▸ **Exercise aim**
In the reply, include exactly the lines of the entries below from the first to the line with "According to r2SCAN+U, Ca2TiTaO6", that line included.

Collected data
DFT results

According to r2SCAN+rVV10, RbNa2ScCl6 in C2 has a me* along b of 8.8 m₀, an effective electron mass at 3° to the a direction of 9.1 m₀ and an effective mass of electrons at an angle of 3° to the normal of the ab plane of 48 m₀.
According to r2SCAN+U, Ca2TiTaO6 in P2_1/m has a conduction-band effective mass along the [101] axis of 0.60 m₀ and a me* along b of 0.62 m₀.
At the r2SCAN+rVV10 level, VMo2Se2S4 in P3m1 shows a mn* parallel to the (001) plane of 0.50 m₀.
At the r2SCAN+rVV10 level, TlSnBr3 in R3c shows a mn* parallel to the (001) plane of 0.78 m₀ and an electron mass parallel to the c-axis of 0.96 m₀.
At the r2SCAN level, Al3Pu(BO3)4 in C2 shows a me* along b of 28 m₀ and an effective mass of electrons at an angle of 2° to the normal of the ab plane of 32 m₀.
According to r2SCAN+rVV10, C15H22AlNO in P-1 has an effective mass of electrons at an angle of 7° to the normal of the ab plane of 1.5 m₀, a mn* at 4° to the bc-plane normal of 2.1 m₀ and an electron effective mass at 2° from the b axis of 16 m₀.
At the r2SCAN level, Ta2O5 in Cmcm shows an electron effective mass me* along the a direction of 0.47 m₀, an electron mass parallel to the c-axis of 2.7 m₀ and a me* along b of 4.5 m₀.
According to r2SCAN+U, Sr3Nb2VO9 in P-3m1 has a mn* parallel to the (001) plane of 0.70 m₀ and an electron mass parallel to the c-axis of 0.72 m₀.
According to r2SCAN, LaSbF8 in P21/m has an electron mass 11° off the [10−1] direction of 0.95 m₀, a me* along b of 0.96 m₀ and an electron mass 18° off the [101] direction of 1.4 m₀.
According to r2SCAN, CaSnTeO6 in P312 has a mn* parallel to the (001) plane of 0.40 m₀ and an electron mass parallel to the c-axis of 0.55 m₀.
According to r2SCAN+U, Sr3V2O6 in P-1 has an electron mass 12° off the [111] direction of 4.2 m₀ and a me* at 22° from c of 18 m₀.
At the r2SCAN level, Rb3Ag2F9 in P-3m1 shows a mn* parallel to the (001) plane of 1.6 m₀ and an electron mass parallel to the c-axis of 14 m₀.
At the r2SCAN+rVV10 level, Tl2CdSiTe4 in I-42m shows a mn* parallel to the (001) plane of 0.43 m₀ and an electron mass parallel to the c-axis of 0.90 m₀.
According to r2SCAN, Ca4YO(BO3)3 in Cm has a me* at 6° from c of 0.47 m₀, a me* along b of 0.77 m₀ and a mn* at 6° to the bc-plane normal of 1.2 m₀.
At the r2SCAN level, SrSnF6 in R-3m shows a mn* parallel to the (001) plane of 0.64 m₀ and an electron mass parallel to the c-axis of 0.55 m₀.
At the r2SCAN level, phenakite-type Be2GeO4 shows a mn* parallel to the (001) plane of 0.52 m₀ and an electron mass parallel to the c-axis of 0.51 m₀.
At the r2SCAN level, AgScS2 in R-3m shows a mn* parallel to the (001) plane of 0.96 m₀ and an electron mass parallel to the c-axis of 0.27 m₀.
At the r2SCAN+rVV10 level, Na3SrEu2BiSb2 in Amm2 shows an electron effective mass me* along the a direction of 0.093 m₀, an electron mass parallel to the c-axis of 0.96 m₀ and a me* along b of 2.6 m₀.
According to r2SCAN+U, MnTi2(PO4)3 in R-3c has an electron mass parallel to the c-axis of 3.7 m₀.
According to r2SCAN, Cs3Pt2O4 in Cmcm has an electron mass parallel to the c-axis of 7.3 m₀, an electron effective mass me* along the a direction of 16 m₀ and a me* along b of 34 m₀.
According to r2SCAN+rVV10, C13H20O3 in P-1 has a me* at 15° from c of 6.6 m₀ and an effective electron mass at 3° to the a direction of 20 m₀.
According to r2SCAN+U, CoPdTeO6 in P-31c has a mn* parallel to the (001) plane of 2.2 m₀ and an electron mass parallel to the c-axis of 4.7 m₀.
According to r2SCAN, BaIrF6 in R-3m has an electron mass parallel to the c-axis of 26 m₀.
At the r2SCAN+rVV10 level, AuInTe2 in P-1 shows an electron mass 16° off the [11−1] direction of 0.13 m₀, an effective electron mass at 23° to the a direction of 0.25 m₀ and an electron mass 9° off the [111] direction of 0.56 m₀.
At the r2SCAN level, TaO(AsO4) in P4/n shows a mn* parallel to the (001) plane of 0.50 m₀ and an electron mass parallel to the c-axis of 4.5 m₀.
According to r2SCAN, LiCmW2O8 in P-1 has an electron mass 24° off the [1−10] direction of 6.6 m₀, an effective mass of electrons at an angle of 15° to the normal of the ab plane of 9.0 m₀ and an electron mass 17° off the [110] direction of 14 m₀.
At the r2SCAN+rVV10 level, C15H13N5O in P-1 shows an electron effective mass me* along the a direction of 4.3 m₀.
According to r2SCAN+rVV10, Tl5AuCl4 in I4/m has a mn* parallel to the (001) plane of 7.3 m₀ and an electron mass parallel to the c-axis of 0.057 m₀.
According to r2SCAN+rVV10, Cs2AgNbS4 in Fddd has an electron effective mass me* along the a direction of 2.2 m₀, a me* along b of 4.9 m₀ and an electron mass parallel to the c-axis of 6.2 m₀.
At the r2SCAN level, Li4Tm3YS8 in R-3m shows a mn* parallel to the (001) plane of 0.48 m₀ and an electron mass parallel to the c-axis of 0.61 m₀.
According to r2SCAN+rVV10, C5H10N3O4P in P-1 has an effective electron mass at 8° to the a direction of 2.3 m₀ and a me* at 15° from the (010) plane normal of 7.8 m₀.
According to r2SCAN+rVV10, FrKNaBi in P-3m1 has a mn* parallel to the (001) plane of 0.089 m₀ and an electron mass parallel to the c-axis of 0.14 m₀.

▸ **Answer space**
DFT results

According to r2SCAN+rVV10, RbNa2ScCl6 in C2 has a me* along b of 8.8 m₀, an effective electron mass at 3° to the a direction of 9.1 m₀ and an effective mass of electrons at an angle of 3° to the normal of the ab plane of 48 m₀.
According to r2SCAN+U, Ca2TiTaO6 in P2_1/m has a conduction-band effective mass along the [101] axis of 0.60 m₀ and a me* along b of 0.62 m₀.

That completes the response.